Whenever a line contains the string "from", copy it out of the entries.

(Dataset entries)
------------------------------------------------------------------------
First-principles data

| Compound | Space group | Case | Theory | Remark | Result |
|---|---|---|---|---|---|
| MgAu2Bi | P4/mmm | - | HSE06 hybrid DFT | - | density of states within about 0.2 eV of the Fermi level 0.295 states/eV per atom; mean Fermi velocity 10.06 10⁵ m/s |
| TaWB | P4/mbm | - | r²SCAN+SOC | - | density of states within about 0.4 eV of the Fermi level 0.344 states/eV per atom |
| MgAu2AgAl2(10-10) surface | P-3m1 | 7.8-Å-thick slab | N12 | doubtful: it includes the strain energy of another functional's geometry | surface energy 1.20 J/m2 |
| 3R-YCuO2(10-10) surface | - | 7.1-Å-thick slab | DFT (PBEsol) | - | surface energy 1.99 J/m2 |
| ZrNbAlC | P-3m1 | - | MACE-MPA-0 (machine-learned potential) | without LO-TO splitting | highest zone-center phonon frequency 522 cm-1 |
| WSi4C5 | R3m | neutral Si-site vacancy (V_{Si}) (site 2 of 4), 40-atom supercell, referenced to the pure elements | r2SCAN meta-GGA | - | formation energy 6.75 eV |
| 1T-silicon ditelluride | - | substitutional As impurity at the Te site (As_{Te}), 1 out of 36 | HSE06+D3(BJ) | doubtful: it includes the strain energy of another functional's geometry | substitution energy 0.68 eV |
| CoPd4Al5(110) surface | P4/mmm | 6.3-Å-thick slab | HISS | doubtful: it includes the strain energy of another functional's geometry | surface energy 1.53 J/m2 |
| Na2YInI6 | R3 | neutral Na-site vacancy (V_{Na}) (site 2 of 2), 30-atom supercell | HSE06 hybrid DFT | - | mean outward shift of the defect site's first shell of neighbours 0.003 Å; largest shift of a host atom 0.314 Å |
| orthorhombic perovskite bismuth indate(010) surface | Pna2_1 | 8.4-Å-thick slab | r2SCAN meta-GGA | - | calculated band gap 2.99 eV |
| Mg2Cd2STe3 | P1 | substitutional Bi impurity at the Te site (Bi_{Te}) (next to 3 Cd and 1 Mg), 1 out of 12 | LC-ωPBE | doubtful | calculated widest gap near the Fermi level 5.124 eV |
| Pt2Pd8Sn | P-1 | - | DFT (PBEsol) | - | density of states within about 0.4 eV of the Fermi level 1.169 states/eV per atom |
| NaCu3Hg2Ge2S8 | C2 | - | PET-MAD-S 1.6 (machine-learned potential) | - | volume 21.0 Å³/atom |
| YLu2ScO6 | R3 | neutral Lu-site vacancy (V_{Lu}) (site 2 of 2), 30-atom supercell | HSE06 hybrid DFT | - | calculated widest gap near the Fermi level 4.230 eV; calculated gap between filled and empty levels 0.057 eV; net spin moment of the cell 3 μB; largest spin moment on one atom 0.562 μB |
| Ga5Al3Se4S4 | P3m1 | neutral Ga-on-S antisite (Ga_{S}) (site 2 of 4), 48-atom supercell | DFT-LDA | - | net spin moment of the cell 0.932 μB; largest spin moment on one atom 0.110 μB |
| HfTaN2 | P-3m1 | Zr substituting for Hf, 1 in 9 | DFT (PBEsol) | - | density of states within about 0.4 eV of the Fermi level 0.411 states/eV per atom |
------------------------------------------------------------------------
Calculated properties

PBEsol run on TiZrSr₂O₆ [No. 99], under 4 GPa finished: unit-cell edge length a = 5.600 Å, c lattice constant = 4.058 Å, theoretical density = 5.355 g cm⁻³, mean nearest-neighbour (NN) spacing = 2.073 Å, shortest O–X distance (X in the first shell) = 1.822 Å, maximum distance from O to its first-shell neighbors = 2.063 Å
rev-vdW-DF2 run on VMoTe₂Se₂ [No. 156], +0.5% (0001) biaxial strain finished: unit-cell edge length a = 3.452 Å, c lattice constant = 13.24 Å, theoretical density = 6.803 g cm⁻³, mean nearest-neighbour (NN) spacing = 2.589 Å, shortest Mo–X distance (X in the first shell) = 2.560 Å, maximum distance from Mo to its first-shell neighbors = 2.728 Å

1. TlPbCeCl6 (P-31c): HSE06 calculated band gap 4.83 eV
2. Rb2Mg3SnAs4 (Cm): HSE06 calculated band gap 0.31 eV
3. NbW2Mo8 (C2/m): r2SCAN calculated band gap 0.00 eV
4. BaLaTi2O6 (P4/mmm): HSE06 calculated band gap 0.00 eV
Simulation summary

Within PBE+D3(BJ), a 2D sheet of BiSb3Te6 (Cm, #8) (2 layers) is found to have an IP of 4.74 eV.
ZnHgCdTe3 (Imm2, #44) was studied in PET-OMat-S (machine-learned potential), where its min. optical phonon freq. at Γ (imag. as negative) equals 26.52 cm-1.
------------------------------------------------------------------------
_Exercise solution_
PBEsol run on TiZrSr₂O₆ [No. 99], under 4 GPa finished: unit-cell edge length a = 5.600 Å, c lattice constant = 4.058 Å, theoretical density = 5.355 g cm⁻³, mean nearest-neighbour (NN) spacing = 2.073 Å, shortest O–X distance (X in the first shell) = 1.822 Å, maximum distance from O to its first-shell neighbors = 2.063 Å
rev-vdW-DF2 run on VMoTe₂Se₂ [No. 156], +0.5% (0001) biaxial strain finished: unit-cell edge length a = 3.452 Å, c lattice constant = 13.24 Å, theoretical density = 6.803 g cm⁻³, mean nearest-neighbour (NN) spacing = 2.589 Å, shortest Mo–X distance (X in the first shell) = 2.560 Å, maximum distance from Mo to its first-shell neighbors = 2.728 Å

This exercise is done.